▶ [Work item]: Reproduce each of the entries that follow, exactly.
[The input Boundary: Start]
{"compound": "triclinic AgInSnTeSe3", "space_group": "P1", "method": "PBEsol", "CBM effective mass [mₑ]": 0.07}
{"compound": "YAg2In", "space_group": "Fm-3m", "method": "LDA (VWN)", "density of states N(E) averaged over approximately EF ± 0.4 eV [states/eV per atom]": 0.367}
{"compound": "InGa5B2As8", "space_group": "R3m", "method": "GFN1-xTB (tight binding)", "volume [Å3/atom]": 21.3}
{"compound": "orthorhombic Li5AgCu4", "space_group": "Cmmm", "method": "MS-B86bl", "density of states N(E) averaged over approximately EF ± 0.2 eV [states/eV per atom]": 0.315}
{"compound": "cubic MoZn4", "space_group": "Im-3m", "method": "MACE-MPA-0 (machine-learned potential)", "G_VRH [GPa]": 16.63, "E_VRH [GPa]": 45.95, "C11 [GPa]": 69.23, "C12 [GPa]": 62.67, "C44 [GPa]": 41.04, "ν_VRH": 0.382}
{"compound": "hexagonal Sr2Co6Al3Ga", "space_group": "P-6m2", "method": "PBEsol", "bulk modulus B [GPa]": 112}
{"compound": "rhombohedral Be2CdZn2Te5", "space_group": "R3m", "method": "SevenNet-l3i5 (machine-learned potential)", "G_VRH [GPa]": 18.86, "E_VRH [GPa]": 49.53, "C11 [GPa]": 72.07, "C12 [GPa]": 31.85, "C13 [GPa]": 26.24, "C33 [GPa]": 85.12}
{"compound": "tetragonal V2Ir3In", "space_group": "P4/mmm", "method": "vdW-DF2", "remark": "without LO-TO splitting", "ω_max(Γ) [cm-1]": 271}
{"compound": "ScRuP", "space_group": "P-62m", "method": "r2SCAN+rVV10", "density of states N(E) averaged over approximately EF ± 0.2 eV [states/eV per atom]": 0.299}
{"compound": "cubic Ta3Pd", "space_group": "Pm-3n", "method": "vdW-DF-C09", "density of states N(E) averaged over approximately EF ± 0.2 eV [states/eV per atom]": 1.030}
{"compound": "tetragonal RbBe4As3", "space_group": "P4/mmm", "method": "MACE-MPA-0+D3(BJ) (machine-learned potential)", "G_VRH [GPa]": 31.30, "E_VRH [GPa]": 76.99, "C11 [GPa]": 124.0, "C12 [GPa]": 12.98, "C13 [GPa]": 27.71, "C33 [GPa]": 59.58}
{"compound": "MnAl4", "space_group": "Im-3m", "system": "on the lattice of MnGa4", "method": "PBEsol", "density of states N(E) averaged over approximately EF ± 0.4 eV [states/eV per atom]": 0.561, "highest Gamma-point phonon wavenumber of the calculated cell [cm-1]": 463.6, "largest atomic spin magnetic moment [μ_B]": 0.770}
{"compound": "cubic Ba2GaVO6", "space_group": "Fm-3m", "method": "r2SCAN", "formation enthalpy [eV per atom]": -2.73}
{"compound": "tetragonal V2Ga", "space_group": "I4/mmm", "method": "r2SCAN", "remark": "without LO-TO splitting", "ω_max(Γ) [cm-1]": 266}
{"compound": "tetragonal Al6As5Sb", "space_group": "P-4m2", "method": "PBEsol", "C33 [GPa]": 101.2, "C44 [GPa]": 47.64, "ν_VRH": 0.270, "empirically estimated Vickers hardness [GPa]": 5.612, "polycrystalline longitudinal sound velocity [km/s]": 5.556, "polycrystalline transverse sound velocity [km/s]": 3.118}
{"compound": "triclinic BaBSe3", "space_group": "P1", "method": "PBEsol", "volume [Å3/atom]": 27.9}
{"compound": "cubic AuGeSb", "space_group": "P2_13", "method": "PBEsol", "remark": "without LO-TO splitting", "ω_max(Γ) [cm-1]": 192}
{"compound": "monoclinic Tl2PbBr2I2", "space_group": "C2/m", "method": "PET-MAD-S 1.6 (machine-learned potential)", "bulk modulus B [GPa]": 15}
{"compound": "cubic perovskite SrFeO3", "space_group": "Pm-3m", "system": "-3% biaxial strain in the (110) plane", "method": "PBEsol", "softest optical mode frequency at q = 0 (negative if unstable) [cm-1]": 155.3}
{"compound": "trigonal BaSr2S3", "space_group": "P-3m1", "method": "r2SCAN", "formation enthalpy [eV per atom]": -2.46}
{"compound": "tetragonal Y2PtNi", "space_group": "P4/mmm", "method": "MACE-MPA-0 (machine-learned potential)", "formation enthalpy [eV per atom]": -0.78}
{"compound": "tetragonal ScZrN2", "space_group": "P4/mmm", "system": "under uniaxial strain of -0.5% in the [110] direction", "method": "HISS", "volume [Å3/atom]": 11.5}
{"compound": "HfO2", "space_group": "Pca21", "expt.": "HfO2 (phase not stated): refractive index 2.122 (at 589 nm)", "method": "HSE06+BSE", "lowest direct exciton binding energy [eV]": 0.577, "lowest dipole-allowed exciton energy [eV]": 5.726, "index of refraction at 589 nm (excitons included)": 2.252}
{"compound": "trigonal Hf4ZrS6Se4", "space_group": "P3m1", "method": "PET-MAD-S 1.6+D3(BJ) (machine-learned potential)", "remark": "without LO-TO splitting", "ω_max(Γ) [cm-1]": 326}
[The input Boundary: End]
▶ [The answer]:
{"compound": "triclinic AgInSnTeSe3", "space_group": "P1", "method": "PBEsol", "CBM effective mass [mₑ]": 0.07}
{"compound": "YAg2In", "space_group": "Fm-3m", "method": "LDA (VWN)", "density of states N(E) averaged over approximately EF ± 0.4 eV [states/eV per atom]": 0.367}
{"compound": "InGa5B2As8", "space_group": "R3m", "method": "GFN1-xTB (tight binding)", "volume [Å3/atom]": 21.3}
{"compound": "orthorhombic Li5AgCu4", "space_group": "Cmmm", "method": "MS-B86bl", "density of states N(E) averaged over approximately EF ± 0.2 eV [states/eV per atom]": 0.315}
{"compound": "cubic MoZn4", "space_group": "Im-3m", "method": "MACE-MPA-0 (machine-learned potential)", "G_VRH [GPa]": 16.63, "E_VRH [GPa]": 45.95, "C11 [GPa]": 69.23, "C12 [GPa]": 62.67, "C44 [GPa]": 41.04, "ν_VRH": 0.382}
{"compound": "hexagonal Sr2Co6Al3Ga", "space_group": "P-6m2", "method": "PBEsol", "bulk modulus B [GPa]": 112}
{"compound": "rhombohedral Be2CdZn2Te5", "space_group": "R3m", "method": "SevenNet-l3i5 (machine-learned potential)", "G_VRH [GPa]": 18.86, "E_VRH [GPa]": 49.53, "C11 [GPa]": 72.07, "C12 [GPa]": 31.85, "C13 [GPa]": 26.24, "C33 [GPa]": 85.12}
{"compound": "tetragonal V2Ir3In", "space_group": "P4/mmm", "method": "vdW-DF2", "remark": "without LO-TO splitting", "ω_max(Γ) [cm-1]": 271}
{"compound": "ScRuP", "space_group": "P-62m", "method": "r2SCAN+rVV10", "density of states N(E) averaged over approximately EF ± 0.2 eV [states/eV per atom]": 0.299}
{"compound": "cubic Ta3Pd", "space_group": "Pm-3n", "method": "vdW-DF-C09", "density of states N(E) averaged over approximately EF ± 0.2 eV [states/eV per atom]": 1.030}
{"compound": "tetragonal RbBe4As3", "space_group": "P4/mmm", "method": "MACE-MPA-0+D3(BJ) (machine-learned potential)", "G_VRH [GPa]": 31.30, "E_VRH [GPa]": 76.99, "C11 [GPa]": 124.0, "C12 [GPa]": 12.98, "C13 [GPa]": 27.71, "C33 [GPa]": 59.58}
{"compound": "MnAl4", "space_group": "Im-3m", "system": "on the lattice of MnGa4", "method": "PBEsol", "density of states N(E) averaged over approximately EF ± 0.4 eV [states/eV per atom]": 0.561, "highest Gamma-point phonon wavenumber of the calculated cell [cm-1]": 463.6, "largest atomic spin magnetic moment [μ_B]": 0.770}
{"compound": "cubic Ba2GaVO6", "space_group": "Fm-3m", "method": "r2SCAN", "formation enthalpy [eV per atom]": -2.73}
{"compound": "tetragonal V2Ga", "space_group": "I4/mmm", "method": "r2SCAN", "remark": "without LO-TO splitting", "ω_max(Γ) [cm-1]": 266}
{"compound": "tetragonal Al6As5Sb", "space_group": "P-4m2", "method": "PBEsol", "C33 [GPa]": 101.2, "C44 [GPa]": 47.64, "ν_VRH": 0.270, "empirically estimated Vickers hardness [GPa]": 5.612, "polycrystalline longitudinal sound velocity [km/s]": 5.556, "polycrystalline transverse sound velocity [km/s]": 3.118}
{"compound": "triclinic BaBSe3", "space_group": "P1", "method": "PBEsol", "volume [Å3/atom]": 27.9}
{"compound": "cubic AuGeSb", "space_group": "P2_13", "method": "PBEsol", "remark": "without LO-TO splitting", "ω_max(Γ) [cm-1]": 192}
{"compound": "monoclinic Tl2PbBr2I2", "space_group": "C2/m", "method": "PET-MAD-S 1.6 (machine-learned potential)", "bulk modulus B [GPa]": 15}
{"compound": "cubic perovskite SrFeO3", "space_group": "Pm-3m", "system": "-3% biaxial strain in the (110) plane", "method": "PBEsol", "softest optical mode frequency at q = 0 (negative if unstable) [cm-1]": 155.3}
{"compound": "trigonal BaSr2S3", "space_group": "P-3m1", "method": "r2SCAN", "formation enthalpy [eV per atom]": -2.46}
{"compound": "tetragonal Y2PtNi", "space_group": "P4/mmm", "method": "MACE-MPA-0 (machine-learned potential)", "formation enthalpy [eV per atom]": -0.78}
{"compound": "tetragonal ScZrN2", "space_group": "P4/mmm", "system": "under uniaxial strain of -0.5% in the [110] direction", "method": "HISS", "volume [Å3/atom]": 11.5}
{"compound": "HfO2", "space_group": "Pca21", "expt.": "HfO2 (phase not stated): refractive index 2.122 (at 589 nm)", "method": "HSE06+BSE", "lowest direct exciton binding energy [eV]": 0.577, "lowest dipole-allowed exciton energy [eV]": 5.726, "index of refraction at 589 nm (excitons included)": 2.252}
{"compound": "trigonal Hf4ZrS6Se4", "space_group": "P3m1", "method": "PET-MAD-S 1.6+D3(BJ) (machine-learned potential)", "remark": "without LO-TO splitting", "ω_max(Γ) [cm-1]": 326}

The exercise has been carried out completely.